WORK TASK
What's needed is a full, exact retyping of the records.

START DATA IN THIS EXERCISE

Computed values

| Crystal | Space group | Theory | Energy relative to the R3m order [meV/atom] |
|---|---|---|---|
| In2PAs | P-4m2 | MACE-MPA-0 (machine-learned potential) | -5.033 |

Within r2SCAN, CaPd4Ag8 (No. 139) is found to have a reflectivity (450 nm) of 50 %, a reflectivity (550 nm) of 54 %, a reflectivity (633 nm) of 58 % and a reflectivity (650 nm) of 59 %.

END DATA IN THIS EXERCISE

WRITTEN REPLY
Computed values

| Crystal | Space group | Theory | Energy relative to the R3m order [meV/atom] |
|---|---|---|---|
| In2PAs | P-4m2 | MACE-MPA-0 (machine-learned potential) | -5.033 |

Within r2SCAN, CaPd4Ag8 (No. 139) is found to have a reflectivity (450 nm) of 50 %, a reflectivity (550 nm) of 54 %, a reflectivity (633 nm) of 58 % and a reflectivity (650 nm) of 59 %.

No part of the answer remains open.